> [Work task]
Once you reach the line containing "Task: estimate the LDA" in the entries below, write out that line and each one after it down to the line containing "A: The VBM depth below vacuum is 3.47 eV.", exactly and with nothing added.

Stored data entries:

▼▼▼

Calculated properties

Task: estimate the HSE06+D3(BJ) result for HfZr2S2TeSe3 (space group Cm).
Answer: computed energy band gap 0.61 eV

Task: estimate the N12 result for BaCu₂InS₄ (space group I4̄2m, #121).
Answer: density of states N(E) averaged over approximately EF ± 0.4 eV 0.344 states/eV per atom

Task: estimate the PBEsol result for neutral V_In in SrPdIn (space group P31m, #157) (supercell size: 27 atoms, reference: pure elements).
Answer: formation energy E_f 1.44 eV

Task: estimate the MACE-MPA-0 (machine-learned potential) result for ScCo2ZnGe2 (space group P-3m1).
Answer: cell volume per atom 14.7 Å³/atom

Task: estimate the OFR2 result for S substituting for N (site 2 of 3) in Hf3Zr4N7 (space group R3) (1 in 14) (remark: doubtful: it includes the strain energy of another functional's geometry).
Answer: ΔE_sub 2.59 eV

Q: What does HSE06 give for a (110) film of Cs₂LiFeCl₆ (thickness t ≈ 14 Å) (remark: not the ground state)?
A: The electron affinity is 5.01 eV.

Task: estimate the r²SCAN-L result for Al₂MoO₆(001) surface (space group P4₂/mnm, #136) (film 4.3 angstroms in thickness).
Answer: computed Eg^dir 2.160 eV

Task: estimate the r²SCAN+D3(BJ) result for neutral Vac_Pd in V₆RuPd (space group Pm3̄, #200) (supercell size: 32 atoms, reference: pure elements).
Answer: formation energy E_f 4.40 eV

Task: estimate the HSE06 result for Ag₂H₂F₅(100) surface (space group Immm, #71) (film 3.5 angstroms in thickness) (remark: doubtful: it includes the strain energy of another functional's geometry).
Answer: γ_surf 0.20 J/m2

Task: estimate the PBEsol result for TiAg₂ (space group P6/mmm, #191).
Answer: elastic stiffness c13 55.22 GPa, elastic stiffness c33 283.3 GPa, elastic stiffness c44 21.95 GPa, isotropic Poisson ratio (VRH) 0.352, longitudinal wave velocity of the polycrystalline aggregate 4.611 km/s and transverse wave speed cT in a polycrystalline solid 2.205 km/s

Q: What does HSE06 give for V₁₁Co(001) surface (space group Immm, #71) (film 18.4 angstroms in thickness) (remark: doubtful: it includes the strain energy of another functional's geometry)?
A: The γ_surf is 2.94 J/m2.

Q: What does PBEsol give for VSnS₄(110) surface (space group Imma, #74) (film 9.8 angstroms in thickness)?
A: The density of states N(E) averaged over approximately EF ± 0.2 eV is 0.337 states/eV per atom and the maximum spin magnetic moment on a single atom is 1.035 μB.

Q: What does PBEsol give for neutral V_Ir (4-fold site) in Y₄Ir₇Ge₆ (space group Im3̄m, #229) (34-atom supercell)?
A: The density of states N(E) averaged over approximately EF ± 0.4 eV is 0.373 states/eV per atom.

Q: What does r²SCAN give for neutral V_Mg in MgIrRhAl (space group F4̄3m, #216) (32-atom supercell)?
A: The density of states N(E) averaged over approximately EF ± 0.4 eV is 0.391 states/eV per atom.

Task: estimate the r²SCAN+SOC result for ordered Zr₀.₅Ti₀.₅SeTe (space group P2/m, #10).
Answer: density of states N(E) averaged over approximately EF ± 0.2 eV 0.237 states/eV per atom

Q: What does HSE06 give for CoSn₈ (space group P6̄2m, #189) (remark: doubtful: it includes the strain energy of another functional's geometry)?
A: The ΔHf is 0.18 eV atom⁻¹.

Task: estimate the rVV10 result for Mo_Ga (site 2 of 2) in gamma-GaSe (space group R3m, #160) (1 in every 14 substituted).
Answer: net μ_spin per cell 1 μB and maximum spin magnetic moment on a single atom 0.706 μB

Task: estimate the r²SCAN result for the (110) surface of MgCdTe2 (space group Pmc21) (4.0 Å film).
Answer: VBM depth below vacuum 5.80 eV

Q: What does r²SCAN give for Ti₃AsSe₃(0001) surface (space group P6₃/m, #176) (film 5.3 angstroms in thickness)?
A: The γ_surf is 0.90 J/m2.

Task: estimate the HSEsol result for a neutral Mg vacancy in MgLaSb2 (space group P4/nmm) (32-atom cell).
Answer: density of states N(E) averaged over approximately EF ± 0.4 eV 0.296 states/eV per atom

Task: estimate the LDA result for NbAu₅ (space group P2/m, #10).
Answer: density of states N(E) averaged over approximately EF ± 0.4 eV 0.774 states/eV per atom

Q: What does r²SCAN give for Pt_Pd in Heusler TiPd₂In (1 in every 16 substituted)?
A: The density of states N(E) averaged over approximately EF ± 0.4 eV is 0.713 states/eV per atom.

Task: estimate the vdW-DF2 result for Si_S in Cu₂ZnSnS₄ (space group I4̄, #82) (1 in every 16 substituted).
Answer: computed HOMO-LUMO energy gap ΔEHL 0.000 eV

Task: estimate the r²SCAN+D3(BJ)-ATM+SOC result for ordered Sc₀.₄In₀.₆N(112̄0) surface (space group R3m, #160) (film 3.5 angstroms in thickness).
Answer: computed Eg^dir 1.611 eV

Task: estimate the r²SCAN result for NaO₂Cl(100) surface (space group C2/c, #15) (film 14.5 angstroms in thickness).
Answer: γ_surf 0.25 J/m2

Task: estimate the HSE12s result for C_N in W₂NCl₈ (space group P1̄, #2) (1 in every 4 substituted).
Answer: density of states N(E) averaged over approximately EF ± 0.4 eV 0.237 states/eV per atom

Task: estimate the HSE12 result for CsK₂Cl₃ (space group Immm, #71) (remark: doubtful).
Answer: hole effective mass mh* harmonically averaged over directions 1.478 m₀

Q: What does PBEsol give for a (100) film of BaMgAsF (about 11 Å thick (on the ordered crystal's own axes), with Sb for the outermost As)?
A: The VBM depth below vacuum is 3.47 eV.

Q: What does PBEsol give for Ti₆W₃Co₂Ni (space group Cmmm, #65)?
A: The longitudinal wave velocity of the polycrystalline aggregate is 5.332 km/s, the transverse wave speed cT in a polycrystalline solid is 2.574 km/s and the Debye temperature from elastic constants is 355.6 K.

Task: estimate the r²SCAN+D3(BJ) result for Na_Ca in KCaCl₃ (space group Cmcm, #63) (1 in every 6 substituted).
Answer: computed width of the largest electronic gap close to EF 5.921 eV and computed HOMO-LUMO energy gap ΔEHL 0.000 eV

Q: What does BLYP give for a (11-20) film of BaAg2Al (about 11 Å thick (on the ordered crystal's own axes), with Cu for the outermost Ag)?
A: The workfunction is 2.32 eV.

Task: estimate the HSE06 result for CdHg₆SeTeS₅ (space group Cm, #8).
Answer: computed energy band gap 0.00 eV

▲▲▲

> [The completed task]
Task: estimate the LDA result for NbAu₅ (space group P2/m, #10).
Answer: density of states N(E) averaged over approximately EF ± 0.4 eV 0.774 states/eV per atom

Q: What does r²SCAN give for Pt_Pd in Heusler TiPd₂In (1 in every 16 substituted)?
A: The density of states N(E) averaged over approximately EF ± 0.4 eV is 0.713 states/eV per atom.

Task: estimate the vdW-DF2 result for Si_S in Cu₂ZnSnS₄ (space group I4̄, #82) (1 in every 16 substituted).
Answer: computed HOMO-LUMO energy gap ΔEHL 0.000 eV

Task: estimate the r²SCAN+D3(BJ)-ATM+SOC result for ordered Sc₀.₄In₀.₆N(112̄0) surface (space group R3m, #160) (film 3.5 angstroms in thickness).
Answer: computed Eg^dir 1.611 eV

Task: estimate the r²SCAN result for NaO₂Cl(100) surface (space group C2/c, #15) (film 14.5 angstroms in thickness).
Answer: γ_surf 0.25 J/m2

Task: estimate the HSE12s result for C_N in W₂NCl₈ (space group P1̄, #2) (1 in every 4 substituted).
Answer: density of states N(E) averaged over approximately EF ± 0.4 eV 0.237 states/eV per atom

Task: estimate the HSE12 result for CsK₂Cl₃ (space group Immm, #71) (remark: doubtful).
Answer: hole effective mass mh* harmonically averaged over directions 1.478 m₀

Q: What does PBEsol give for a (100) film of BaMgAsF (about 11 Å thick (on the ordered crystal's own axes), with Sb for the outermost As)?
A: The VBM depth below vacuum is 3.47 eV.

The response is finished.